• _Task instructions_
Repeat the entries below exactly. Begin with the first line and end with the line that contains "ML-r²SCAN predicts that orthorhombic".

• _Dataset entries_
ML-r²SCAN, quasi-harmonic to first order gives triclinic Sr2La6Mg3BeAl2O18 [#2] an αV/3 at 300 K (r2SCAN) of 11 10⁻⁶/K.

ML-r²SCAN predicts that orthorhombic Ag12HgGe4Te4S11 [#45] has an average lattice thermal conductivity κL at 300 K without isotope scattering (Boltzmann transport equation, r2SCAN) of 0.27 W m-1 K-1.

ML-r²SCAN with hybrid band edges gives amorphous Ca0.9Lu0.1O1.05 deposited on GaN (remark: a learned potential made the glass; this method failed a lab check) a conduction band discontinuity ΔEc (positive if higher in Ca0.9Lu0.1O1.05) of 1.0 eV.

ML-r²SCAN gives tetragonal Ta-Nb-W-Re compound Ta2Nb2WRe3 [#129] a plasma frequency ωp of 5.7 eV.

ML-r²SCAN+rVV10 with HSE06 band edges gives the ML SnS2/Al(111) interface (remark: this method failed a lab check) an n-SBH of 0.9 eV.

ML-r²SCAN gives the crystalline Hf3MoC4/amorphous HfO2 interface, with 7 O/nm² at the interface (remark: a learned potential made the glass) a work of adhesion Wad for rigid separation of 3.0 J m⁻².

ML-r²SCAN+rVV10 gives monolayer MoSi2N4 on Td-WTe2 a work of adhesion W_adh for rigid separation of 0.3 J m⁻².

ML-BEEF-vdW, on RPBE's structures gives rhombohedral scandium titanium molybdenum nitride Sc6Ti10MoN10(01-12) [#167] an E_ads of CO (BEEF-vdW) of -3.0 eV.

ML-r²SCAN gives Cu3Co on amorphous HfO2 (remark: a learned potential made the glass) a work of adhesion Wad for rigid separation of 1.4 J m⁻².

ML-r²SCAN predicts that YAu on AlSb(001) has an interfacial energy σ of 0.0 J m⁻².

an ML model of a dielectric-dependent hybrid with spin–orbit coupling predicts that AgNbO3/K0.5Na0.5Ta0.5Nb0.5O3 on SrTiO3(001) (remark: this method failed a lab check) has a conduction band discontinuity ΔEc (positive if higher in K0.5Na0.5Ta0.5Nb0.5O3) of 0.4 eV.

ML-HSE06 predicts that the (010) surface of HfSnF6 [P2/c] (from the bulk band edges) has a valence band maximum below the vacuum level of 6.9 eV.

• _Answer below_
ML-r²SCAN, quasi-harmonic to first order gives triclinic Sr2La6Mg3BeAl2O18 [#2] an αV/3 at 300 K (r2SCAN) of 11 10⁻⁶/K.

ML-r²SCAN predicts that orthorhombic Ag12HgGe4Te4S11 [#45] has an average lattice thermal conductivity κL at 300 K without isotope scattering (Boltzmann transport equation, r2SCAN) of 0.27 W m-1 K-1.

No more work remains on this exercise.